§ Exercise brief
Below are the records; give again exactly the line with "README: all listed", the line with "Method: estimated HSE06;", and each line that lies between them, and nothing besides.

Stored data:

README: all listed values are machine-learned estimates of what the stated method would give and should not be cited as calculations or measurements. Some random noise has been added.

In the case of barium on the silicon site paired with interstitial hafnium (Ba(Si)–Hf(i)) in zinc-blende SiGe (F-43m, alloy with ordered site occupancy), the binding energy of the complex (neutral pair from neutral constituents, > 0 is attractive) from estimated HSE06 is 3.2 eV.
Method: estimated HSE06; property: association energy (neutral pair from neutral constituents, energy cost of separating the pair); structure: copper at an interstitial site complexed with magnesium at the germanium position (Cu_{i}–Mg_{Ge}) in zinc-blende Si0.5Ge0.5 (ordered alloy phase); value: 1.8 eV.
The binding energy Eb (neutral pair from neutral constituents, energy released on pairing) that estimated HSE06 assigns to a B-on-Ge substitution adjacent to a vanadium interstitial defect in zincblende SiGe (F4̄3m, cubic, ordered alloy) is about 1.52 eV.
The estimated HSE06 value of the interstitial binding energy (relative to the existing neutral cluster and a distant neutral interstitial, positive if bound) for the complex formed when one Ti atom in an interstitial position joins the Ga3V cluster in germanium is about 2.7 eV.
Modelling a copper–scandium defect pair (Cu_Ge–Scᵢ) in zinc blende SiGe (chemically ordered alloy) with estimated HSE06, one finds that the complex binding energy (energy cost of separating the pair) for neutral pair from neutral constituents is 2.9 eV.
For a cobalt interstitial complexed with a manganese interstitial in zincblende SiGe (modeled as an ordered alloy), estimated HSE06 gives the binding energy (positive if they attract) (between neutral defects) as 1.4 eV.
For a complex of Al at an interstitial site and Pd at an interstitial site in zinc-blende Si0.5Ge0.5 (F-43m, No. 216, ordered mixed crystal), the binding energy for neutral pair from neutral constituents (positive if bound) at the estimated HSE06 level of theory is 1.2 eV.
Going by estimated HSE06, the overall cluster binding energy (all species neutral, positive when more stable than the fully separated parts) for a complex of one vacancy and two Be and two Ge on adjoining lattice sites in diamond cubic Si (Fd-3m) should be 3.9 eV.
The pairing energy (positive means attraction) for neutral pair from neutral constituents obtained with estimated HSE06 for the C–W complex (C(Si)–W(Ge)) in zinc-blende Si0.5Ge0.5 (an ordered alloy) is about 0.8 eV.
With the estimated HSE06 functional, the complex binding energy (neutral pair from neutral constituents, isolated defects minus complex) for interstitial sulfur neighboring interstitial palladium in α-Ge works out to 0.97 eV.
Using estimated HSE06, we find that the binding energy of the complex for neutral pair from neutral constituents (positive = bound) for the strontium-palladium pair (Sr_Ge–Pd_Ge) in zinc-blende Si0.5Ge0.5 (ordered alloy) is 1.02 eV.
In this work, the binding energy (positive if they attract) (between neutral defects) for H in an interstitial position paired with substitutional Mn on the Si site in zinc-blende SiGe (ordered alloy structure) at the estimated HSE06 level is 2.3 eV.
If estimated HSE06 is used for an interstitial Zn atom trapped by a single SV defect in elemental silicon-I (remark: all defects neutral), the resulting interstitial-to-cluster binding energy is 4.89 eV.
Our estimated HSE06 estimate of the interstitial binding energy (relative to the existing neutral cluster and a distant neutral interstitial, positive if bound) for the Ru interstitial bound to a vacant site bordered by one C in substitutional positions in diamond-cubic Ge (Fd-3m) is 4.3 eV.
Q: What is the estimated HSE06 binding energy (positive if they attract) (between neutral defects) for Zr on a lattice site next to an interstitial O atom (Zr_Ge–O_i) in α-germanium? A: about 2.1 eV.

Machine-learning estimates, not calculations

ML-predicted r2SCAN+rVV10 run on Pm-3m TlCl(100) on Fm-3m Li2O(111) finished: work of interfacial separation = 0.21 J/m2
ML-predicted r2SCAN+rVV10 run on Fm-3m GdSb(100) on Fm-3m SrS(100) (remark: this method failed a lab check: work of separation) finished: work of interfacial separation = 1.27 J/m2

...

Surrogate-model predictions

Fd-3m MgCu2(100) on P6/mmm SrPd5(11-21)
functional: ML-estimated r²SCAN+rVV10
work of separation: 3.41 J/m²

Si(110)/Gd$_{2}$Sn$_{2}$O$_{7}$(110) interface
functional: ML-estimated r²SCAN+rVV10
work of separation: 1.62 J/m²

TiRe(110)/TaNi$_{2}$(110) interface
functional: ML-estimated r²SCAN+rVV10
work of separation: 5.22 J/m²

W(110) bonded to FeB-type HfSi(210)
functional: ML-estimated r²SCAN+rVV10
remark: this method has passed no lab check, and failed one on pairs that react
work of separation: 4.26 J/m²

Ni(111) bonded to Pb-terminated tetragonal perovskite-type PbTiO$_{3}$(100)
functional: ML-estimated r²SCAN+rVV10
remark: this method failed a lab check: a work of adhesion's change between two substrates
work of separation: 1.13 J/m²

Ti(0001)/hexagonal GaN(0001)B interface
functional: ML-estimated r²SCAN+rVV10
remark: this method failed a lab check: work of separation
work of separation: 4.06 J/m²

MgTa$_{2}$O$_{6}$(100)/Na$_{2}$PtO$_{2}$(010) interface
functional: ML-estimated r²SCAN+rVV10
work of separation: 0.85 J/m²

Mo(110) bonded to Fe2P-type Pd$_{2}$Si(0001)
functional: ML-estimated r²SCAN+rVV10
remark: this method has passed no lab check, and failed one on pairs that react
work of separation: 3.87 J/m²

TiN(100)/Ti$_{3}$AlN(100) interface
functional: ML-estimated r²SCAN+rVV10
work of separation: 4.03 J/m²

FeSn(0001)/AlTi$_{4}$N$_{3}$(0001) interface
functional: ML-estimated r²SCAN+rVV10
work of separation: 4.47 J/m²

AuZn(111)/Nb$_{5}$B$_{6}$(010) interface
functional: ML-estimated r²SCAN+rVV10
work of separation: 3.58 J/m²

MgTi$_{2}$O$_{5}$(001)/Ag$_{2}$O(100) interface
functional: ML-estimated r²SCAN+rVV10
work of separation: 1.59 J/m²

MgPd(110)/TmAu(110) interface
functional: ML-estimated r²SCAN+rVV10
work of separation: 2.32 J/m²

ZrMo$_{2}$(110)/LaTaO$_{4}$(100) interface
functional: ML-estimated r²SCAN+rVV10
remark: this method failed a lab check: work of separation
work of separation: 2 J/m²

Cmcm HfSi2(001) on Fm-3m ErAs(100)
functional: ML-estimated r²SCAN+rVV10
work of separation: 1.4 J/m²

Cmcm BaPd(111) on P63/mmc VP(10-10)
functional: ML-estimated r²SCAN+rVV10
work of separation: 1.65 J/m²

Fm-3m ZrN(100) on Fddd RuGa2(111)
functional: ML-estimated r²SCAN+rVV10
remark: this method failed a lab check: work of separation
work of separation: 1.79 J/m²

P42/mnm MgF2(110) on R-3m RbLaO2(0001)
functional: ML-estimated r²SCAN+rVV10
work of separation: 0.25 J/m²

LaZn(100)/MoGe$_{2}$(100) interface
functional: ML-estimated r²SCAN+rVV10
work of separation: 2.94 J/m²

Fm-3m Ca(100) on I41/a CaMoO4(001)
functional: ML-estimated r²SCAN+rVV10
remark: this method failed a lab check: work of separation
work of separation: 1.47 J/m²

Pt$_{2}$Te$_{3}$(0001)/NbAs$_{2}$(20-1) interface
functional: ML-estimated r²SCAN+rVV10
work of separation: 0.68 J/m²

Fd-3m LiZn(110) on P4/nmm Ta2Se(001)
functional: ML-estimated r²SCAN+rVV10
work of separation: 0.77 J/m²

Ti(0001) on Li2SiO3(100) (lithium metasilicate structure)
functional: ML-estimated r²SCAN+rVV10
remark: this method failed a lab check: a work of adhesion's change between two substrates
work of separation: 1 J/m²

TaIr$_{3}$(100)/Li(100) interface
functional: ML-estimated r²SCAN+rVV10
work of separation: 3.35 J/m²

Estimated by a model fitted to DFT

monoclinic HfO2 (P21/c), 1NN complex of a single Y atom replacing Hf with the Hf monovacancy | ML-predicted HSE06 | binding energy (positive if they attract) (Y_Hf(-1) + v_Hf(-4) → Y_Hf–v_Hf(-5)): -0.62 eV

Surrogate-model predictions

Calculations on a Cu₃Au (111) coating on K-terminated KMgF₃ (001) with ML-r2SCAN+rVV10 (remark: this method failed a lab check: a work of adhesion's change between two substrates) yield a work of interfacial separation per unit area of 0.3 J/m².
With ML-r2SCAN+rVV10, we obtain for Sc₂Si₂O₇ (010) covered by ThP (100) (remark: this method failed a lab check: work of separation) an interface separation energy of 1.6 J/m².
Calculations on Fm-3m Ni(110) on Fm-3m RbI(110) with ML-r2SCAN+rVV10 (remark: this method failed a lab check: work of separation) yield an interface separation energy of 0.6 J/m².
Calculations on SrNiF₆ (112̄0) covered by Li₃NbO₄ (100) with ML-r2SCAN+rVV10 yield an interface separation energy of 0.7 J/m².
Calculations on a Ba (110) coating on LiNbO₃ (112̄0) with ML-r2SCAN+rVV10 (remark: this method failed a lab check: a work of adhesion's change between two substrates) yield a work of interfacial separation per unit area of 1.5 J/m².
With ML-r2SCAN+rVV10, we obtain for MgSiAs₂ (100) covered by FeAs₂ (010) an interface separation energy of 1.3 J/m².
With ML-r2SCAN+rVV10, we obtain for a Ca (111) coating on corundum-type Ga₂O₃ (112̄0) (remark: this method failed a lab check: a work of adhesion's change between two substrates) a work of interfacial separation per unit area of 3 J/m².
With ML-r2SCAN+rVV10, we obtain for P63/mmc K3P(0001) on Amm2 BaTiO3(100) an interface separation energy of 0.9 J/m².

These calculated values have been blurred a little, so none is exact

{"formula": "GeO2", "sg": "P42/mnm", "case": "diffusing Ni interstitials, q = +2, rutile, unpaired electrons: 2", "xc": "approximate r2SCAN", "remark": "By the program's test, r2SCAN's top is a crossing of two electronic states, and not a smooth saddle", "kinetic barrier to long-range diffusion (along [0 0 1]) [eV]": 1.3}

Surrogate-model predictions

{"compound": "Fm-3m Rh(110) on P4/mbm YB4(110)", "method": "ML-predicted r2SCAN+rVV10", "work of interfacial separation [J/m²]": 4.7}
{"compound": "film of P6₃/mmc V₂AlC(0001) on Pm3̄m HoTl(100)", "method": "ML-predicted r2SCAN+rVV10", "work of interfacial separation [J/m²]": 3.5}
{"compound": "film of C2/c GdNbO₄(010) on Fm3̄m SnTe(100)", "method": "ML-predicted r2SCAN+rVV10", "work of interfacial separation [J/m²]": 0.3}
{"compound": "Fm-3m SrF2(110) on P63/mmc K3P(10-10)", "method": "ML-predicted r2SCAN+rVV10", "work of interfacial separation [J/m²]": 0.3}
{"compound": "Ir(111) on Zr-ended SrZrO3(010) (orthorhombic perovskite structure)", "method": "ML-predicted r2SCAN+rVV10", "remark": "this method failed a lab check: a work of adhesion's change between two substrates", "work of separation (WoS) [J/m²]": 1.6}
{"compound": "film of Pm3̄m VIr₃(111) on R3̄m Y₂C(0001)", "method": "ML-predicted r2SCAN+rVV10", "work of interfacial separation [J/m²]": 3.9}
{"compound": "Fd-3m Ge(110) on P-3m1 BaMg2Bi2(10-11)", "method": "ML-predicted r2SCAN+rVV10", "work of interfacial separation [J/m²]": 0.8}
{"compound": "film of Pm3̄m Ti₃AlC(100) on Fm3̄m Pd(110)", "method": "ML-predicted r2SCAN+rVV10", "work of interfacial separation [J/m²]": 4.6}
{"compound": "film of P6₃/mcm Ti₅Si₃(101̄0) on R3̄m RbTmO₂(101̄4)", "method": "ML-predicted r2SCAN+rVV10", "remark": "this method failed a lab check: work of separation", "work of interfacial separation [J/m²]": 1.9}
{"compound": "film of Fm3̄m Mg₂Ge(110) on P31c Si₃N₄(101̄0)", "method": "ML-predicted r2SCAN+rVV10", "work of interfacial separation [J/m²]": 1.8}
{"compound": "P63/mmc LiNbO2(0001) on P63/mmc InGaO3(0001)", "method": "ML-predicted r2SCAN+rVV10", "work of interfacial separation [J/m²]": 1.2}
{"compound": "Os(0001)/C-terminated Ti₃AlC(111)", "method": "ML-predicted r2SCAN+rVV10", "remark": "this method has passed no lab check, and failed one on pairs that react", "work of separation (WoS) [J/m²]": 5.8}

§ Output
README: all listed values are machine-learned estimates of what the stated method would give and should not be cited as calculations or measurements. Some random noise has been added.

In the case of barium on the silicon site paired with interstitial hafnium (Ba(Si)–Hf(i)) in zinc-blende SiGe (F-43m, alloy with ordered site occupancy), the binding energy of the complex (neutral pair from neutral constituents, > 0 is attractive) from estimated HSE06 is 3.2 eV.
Method: estimated HSE06; property: association energy (neutral pair from neutral constituents, energy cost of separating the pair); structure: copper at an interstitial site complexed with magnesium at the germanium position (Cu_{i}–Mg_{Ge}) in zinc-blende Si0.5Ge0.5 (ordered alloy phase); value: 1.8 eV.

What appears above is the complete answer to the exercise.